● What the task asks
Report every line of the data that includes "energy".

Stored data:
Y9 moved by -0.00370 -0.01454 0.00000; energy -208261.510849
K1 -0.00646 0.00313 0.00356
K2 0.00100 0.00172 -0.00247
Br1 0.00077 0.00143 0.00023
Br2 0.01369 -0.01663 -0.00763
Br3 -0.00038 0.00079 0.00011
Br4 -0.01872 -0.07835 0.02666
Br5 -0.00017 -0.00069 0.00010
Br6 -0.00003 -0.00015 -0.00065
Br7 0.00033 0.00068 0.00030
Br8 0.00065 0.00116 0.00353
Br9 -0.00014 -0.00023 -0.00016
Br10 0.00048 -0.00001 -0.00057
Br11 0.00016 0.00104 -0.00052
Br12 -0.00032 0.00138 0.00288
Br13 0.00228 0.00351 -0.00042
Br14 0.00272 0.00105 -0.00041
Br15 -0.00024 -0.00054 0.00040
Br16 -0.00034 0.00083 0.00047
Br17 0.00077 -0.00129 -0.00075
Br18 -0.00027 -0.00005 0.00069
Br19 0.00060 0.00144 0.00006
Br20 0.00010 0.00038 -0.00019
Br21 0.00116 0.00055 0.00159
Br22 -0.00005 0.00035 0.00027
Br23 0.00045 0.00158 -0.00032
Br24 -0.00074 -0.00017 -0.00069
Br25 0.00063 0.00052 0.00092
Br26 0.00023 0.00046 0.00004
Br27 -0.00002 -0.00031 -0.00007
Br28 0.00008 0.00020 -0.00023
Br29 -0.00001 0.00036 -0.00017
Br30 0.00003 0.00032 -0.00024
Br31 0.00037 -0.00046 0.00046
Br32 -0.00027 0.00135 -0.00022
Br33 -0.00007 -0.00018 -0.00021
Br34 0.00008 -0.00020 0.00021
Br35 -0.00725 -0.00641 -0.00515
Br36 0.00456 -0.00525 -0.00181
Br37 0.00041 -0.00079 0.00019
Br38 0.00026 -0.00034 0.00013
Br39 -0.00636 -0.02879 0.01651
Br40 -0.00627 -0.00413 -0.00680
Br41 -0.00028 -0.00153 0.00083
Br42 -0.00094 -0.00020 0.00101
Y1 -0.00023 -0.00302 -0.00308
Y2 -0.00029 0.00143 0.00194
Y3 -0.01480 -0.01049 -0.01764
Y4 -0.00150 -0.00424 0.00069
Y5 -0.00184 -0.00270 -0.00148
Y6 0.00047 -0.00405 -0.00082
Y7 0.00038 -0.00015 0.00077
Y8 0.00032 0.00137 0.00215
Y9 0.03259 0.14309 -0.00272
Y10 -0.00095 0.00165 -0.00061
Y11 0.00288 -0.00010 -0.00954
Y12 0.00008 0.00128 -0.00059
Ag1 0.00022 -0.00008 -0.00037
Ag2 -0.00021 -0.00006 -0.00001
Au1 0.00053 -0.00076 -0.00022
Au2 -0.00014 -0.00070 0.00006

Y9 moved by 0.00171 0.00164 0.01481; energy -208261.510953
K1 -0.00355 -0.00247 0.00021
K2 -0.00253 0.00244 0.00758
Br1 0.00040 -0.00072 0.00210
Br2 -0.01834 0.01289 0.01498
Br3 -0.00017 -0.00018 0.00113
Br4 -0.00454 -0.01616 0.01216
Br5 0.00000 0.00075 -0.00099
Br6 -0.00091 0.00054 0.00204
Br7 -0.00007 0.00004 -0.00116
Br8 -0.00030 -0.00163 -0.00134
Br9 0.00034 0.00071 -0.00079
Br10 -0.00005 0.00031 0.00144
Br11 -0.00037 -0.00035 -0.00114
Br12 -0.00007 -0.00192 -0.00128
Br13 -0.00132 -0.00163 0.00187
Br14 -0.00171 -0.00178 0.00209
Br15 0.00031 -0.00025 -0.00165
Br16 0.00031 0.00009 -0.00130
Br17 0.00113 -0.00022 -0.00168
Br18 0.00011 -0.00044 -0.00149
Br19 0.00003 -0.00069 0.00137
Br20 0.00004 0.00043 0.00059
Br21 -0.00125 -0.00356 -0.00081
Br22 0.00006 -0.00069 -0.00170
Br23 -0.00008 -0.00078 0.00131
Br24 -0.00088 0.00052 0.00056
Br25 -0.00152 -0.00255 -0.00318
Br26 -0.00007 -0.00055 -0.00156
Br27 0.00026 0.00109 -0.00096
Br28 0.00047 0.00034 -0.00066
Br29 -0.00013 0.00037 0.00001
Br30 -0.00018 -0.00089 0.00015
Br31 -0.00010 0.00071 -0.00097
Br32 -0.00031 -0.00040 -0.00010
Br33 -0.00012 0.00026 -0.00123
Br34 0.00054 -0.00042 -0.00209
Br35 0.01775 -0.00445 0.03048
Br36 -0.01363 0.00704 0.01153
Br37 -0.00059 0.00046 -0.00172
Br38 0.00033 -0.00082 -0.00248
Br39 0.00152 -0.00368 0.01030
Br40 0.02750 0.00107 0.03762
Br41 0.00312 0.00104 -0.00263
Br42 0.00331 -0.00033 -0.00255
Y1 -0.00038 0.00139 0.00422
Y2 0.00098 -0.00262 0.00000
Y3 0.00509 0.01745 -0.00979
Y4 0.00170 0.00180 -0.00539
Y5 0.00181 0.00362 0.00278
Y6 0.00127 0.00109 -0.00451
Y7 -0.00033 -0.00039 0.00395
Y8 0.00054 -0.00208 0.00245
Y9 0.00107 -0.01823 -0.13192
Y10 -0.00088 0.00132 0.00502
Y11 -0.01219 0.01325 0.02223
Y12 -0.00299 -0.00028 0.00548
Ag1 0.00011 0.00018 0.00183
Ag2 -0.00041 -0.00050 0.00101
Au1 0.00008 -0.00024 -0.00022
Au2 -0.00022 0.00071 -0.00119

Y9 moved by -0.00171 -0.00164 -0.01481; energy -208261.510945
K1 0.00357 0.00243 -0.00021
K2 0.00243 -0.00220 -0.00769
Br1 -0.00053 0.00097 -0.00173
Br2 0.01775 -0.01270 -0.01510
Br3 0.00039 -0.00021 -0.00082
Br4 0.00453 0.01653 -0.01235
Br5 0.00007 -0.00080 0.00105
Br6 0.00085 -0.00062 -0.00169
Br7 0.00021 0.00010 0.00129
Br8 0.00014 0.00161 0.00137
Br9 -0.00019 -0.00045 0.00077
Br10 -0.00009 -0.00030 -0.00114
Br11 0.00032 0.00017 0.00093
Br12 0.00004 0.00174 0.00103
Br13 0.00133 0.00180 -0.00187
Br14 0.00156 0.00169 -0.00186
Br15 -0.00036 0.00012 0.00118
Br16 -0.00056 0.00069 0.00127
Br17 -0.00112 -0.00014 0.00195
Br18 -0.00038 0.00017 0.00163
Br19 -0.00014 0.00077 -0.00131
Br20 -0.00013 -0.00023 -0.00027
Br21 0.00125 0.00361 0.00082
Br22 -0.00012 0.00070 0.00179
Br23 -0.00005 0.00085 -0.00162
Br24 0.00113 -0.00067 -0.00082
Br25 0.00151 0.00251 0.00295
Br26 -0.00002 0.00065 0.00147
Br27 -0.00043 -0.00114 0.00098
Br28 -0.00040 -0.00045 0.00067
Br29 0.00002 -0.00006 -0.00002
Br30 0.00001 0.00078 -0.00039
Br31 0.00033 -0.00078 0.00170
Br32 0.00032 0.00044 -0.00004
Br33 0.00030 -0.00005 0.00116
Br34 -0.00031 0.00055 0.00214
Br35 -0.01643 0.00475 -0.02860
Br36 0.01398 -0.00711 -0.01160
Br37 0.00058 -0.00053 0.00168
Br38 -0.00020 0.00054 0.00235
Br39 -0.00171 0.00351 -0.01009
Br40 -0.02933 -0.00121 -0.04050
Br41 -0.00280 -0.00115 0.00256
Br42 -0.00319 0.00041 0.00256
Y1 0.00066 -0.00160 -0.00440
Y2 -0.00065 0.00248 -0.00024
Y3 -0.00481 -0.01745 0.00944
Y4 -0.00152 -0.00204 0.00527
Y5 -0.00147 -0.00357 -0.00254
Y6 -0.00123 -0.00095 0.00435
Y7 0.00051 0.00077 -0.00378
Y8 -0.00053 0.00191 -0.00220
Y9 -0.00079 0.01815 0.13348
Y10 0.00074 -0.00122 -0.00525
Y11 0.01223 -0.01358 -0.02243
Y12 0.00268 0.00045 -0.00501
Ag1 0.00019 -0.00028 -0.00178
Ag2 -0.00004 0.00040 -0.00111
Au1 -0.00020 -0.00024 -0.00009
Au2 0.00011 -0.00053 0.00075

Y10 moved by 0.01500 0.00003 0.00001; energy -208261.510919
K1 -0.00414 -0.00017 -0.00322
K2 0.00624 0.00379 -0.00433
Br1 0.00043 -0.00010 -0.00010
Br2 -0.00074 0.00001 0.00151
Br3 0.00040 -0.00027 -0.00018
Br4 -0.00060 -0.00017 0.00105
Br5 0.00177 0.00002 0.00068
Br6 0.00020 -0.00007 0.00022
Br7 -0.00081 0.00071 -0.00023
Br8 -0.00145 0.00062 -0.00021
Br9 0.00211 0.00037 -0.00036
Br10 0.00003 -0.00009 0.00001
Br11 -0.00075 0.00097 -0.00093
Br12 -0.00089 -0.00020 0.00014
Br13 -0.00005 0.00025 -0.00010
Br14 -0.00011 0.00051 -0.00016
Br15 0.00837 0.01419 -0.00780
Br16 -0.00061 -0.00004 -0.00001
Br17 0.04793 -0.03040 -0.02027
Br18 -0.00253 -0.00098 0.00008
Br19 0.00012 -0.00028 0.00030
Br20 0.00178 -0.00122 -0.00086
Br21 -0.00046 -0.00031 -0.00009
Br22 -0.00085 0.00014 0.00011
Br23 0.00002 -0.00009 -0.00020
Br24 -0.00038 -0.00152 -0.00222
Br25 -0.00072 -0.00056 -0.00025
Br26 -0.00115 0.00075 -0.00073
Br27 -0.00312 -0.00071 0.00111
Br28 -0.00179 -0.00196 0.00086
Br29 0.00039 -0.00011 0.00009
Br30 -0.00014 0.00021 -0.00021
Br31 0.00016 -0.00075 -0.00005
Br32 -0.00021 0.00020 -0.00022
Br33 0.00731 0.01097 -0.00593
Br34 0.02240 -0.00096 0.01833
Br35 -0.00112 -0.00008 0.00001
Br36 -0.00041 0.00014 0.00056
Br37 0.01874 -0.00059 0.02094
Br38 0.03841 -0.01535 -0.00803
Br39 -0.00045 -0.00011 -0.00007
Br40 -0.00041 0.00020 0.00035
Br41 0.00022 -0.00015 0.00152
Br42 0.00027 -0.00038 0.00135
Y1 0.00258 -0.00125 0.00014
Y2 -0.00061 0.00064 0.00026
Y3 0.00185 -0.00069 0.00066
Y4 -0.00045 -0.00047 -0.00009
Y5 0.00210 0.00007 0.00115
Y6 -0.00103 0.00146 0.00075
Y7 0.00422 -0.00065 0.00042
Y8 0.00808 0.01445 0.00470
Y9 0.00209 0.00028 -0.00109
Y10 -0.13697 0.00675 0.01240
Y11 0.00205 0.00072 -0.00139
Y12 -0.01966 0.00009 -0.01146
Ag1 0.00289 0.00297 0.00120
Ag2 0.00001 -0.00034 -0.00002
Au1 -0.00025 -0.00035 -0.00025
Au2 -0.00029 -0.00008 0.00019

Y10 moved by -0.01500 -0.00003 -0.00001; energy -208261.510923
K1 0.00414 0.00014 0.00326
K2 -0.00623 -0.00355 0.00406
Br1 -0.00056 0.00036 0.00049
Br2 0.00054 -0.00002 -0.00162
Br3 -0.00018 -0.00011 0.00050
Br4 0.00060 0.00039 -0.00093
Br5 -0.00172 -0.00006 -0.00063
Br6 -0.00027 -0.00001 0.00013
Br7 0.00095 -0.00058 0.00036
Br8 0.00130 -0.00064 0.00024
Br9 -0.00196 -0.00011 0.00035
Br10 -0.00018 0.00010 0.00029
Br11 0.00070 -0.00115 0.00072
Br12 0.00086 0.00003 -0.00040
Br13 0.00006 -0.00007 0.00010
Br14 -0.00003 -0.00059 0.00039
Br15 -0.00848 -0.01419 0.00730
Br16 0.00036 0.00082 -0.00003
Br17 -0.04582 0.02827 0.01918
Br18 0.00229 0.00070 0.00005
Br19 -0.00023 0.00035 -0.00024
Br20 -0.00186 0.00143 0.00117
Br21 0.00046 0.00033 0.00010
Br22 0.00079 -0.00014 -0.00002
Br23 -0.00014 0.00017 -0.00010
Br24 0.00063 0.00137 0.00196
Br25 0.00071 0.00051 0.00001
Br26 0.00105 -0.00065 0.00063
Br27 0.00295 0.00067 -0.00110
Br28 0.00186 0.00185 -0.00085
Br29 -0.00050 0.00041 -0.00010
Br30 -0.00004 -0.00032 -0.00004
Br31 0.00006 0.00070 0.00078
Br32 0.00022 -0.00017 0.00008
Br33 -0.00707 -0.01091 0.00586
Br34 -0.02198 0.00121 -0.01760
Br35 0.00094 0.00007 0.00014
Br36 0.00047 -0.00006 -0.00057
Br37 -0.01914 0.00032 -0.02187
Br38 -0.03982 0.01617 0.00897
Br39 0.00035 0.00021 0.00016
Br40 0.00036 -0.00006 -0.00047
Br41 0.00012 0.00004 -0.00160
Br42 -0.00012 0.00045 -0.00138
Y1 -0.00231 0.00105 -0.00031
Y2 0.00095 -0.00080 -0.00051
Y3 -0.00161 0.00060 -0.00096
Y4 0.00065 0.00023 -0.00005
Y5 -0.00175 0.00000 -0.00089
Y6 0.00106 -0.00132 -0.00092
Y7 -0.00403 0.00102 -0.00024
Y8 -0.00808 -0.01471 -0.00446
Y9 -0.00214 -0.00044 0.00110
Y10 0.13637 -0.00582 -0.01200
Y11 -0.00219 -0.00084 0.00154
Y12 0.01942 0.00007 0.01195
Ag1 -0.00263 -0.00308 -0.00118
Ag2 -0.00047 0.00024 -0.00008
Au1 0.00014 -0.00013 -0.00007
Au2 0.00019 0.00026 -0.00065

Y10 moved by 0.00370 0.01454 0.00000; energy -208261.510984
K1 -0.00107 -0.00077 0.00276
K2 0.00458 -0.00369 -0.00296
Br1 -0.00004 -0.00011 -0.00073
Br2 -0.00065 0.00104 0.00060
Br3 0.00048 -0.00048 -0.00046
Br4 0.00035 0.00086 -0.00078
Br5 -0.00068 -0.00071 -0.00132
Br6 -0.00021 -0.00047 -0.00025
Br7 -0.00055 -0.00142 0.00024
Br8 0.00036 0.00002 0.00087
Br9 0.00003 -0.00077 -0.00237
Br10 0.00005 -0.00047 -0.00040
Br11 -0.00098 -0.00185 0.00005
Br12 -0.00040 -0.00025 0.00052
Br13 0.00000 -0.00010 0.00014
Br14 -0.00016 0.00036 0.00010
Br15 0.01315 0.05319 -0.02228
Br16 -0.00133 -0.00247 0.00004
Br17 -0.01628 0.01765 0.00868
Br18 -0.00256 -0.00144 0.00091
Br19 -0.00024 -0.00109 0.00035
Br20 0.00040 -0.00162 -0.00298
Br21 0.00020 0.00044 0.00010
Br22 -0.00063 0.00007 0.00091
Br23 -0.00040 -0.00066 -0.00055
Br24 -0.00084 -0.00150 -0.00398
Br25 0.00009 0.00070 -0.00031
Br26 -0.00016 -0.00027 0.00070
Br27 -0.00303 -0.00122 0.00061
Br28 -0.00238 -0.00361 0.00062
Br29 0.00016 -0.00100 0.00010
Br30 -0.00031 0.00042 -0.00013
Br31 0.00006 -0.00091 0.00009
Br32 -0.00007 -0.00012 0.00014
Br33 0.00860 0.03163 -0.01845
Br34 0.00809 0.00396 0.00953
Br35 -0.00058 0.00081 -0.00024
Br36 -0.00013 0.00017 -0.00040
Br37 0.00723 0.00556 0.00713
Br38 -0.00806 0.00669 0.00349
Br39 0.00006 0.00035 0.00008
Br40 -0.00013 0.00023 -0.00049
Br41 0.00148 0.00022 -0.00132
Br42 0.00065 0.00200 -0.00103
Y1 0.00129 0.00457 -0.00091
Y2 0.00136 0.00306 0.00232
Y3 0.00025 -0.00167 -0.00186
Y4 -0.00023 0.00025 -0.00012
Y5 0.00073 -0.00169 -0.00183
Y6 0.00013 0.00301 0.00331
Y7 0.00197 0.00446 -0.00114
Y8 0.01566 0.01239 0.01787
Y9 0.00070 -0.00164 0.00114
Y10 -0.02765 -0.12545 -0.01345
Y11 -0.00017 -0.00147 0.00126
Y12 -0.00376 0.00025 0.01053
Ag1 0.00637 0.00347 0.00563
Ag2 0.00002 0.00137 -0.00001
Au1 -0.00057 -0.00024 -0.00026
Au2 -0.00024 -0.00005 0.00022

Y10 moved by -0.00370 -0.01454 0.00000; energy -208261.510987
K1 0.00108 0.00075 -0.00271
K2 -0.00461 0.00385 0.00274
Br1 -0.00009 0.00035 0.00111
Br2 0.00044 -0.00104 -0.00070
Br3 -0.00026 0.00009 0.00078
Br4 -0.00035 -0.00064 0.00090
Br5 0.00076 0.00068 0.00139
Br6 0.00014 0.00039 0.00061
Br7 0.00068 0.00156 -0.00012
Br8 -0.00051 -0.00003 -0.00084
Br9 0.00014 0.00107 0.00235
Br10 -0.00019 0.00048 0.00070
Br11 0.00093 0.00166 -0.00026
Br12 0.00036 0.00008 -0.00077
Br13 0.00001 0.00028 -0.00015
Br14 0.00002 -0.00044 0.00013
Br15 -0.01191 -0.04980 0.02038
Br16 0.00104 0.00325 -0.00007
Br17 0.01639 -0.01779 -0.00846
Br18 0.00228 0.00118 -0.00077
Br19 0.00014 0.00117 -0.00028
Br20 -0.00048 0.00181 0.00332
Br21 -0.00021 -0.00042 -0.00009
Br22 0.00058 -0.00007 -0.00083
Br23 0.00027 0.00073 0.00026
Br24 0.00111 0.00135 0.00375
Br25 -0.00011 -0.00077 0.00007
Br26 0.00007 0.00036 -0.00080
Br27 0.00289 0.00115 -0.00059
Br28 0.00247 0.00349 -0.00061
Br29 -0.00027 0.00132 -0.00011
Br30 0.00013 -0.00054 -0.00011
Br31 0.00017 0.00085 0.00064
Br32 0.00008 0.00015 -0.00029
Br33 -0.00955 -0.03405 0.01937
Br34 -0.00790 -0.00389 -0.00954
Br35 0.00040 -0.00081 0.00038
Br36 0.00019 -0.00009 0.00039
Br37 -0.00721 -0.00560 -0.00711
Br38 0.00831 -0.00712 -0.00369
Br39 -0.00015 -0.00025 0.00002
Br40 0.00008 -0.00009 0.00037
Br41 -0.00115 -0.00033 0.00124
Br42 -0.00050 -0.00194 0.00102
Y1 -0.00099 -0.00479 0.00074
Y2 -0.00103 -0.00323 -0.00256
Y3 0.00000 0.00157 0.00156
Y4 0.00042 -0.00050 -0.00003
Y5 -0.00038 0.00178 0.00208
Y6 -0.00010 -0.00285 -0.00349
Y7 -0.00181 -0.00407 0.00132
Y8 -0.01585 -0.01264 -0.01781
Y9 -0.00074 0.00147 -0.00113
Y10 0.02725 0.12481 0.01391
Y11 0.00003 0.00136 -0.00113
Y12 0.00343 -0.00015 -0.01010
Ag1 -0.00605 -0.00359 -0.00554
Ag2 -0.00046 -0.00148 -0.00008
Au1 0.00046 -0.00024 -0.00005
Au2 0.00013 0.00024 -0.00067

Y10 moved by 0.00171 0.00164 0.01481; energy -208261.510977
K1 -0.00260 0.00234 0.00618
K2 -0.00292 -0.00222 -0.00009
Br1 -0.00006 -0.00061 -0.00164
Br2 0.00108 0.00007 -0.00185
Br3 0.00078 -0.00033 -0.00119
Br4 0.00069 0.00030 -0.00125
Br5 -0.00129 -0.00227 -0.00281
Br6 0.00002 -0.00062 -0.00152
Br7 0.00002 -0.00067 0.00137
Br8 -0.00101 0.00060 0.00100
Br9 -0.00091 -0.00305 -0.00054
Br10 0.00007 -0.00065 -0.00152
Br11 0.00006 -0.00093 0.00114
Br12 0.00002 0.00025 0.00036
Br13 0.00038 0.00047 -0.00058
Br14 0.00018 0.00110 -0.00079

● Answer
Y9 moved by -0.00370 -0.01454 0.00000; energy -208261.510849
Y9 moved by 0.00171 0.00164 0.01481; energy -208261.510953
Y9 moved by -0.00171 -0.00164 -0.01481; energy -208261.510945
Y10 moved by 0.01500 0.00003 0.00001; energy -208261.510919
Y10 moved by -0.01500 -0.00003 -0.00001; energy -208261.510923
Y10 moved by 0.00370 0.01454 0.00000; energy -208261.510984
Y10 moved by -0.00370 -0.01454 0.00000; energy -208261.510987
Y10 moved by 0.00171 0.00164 0.01481; energy -208261.510977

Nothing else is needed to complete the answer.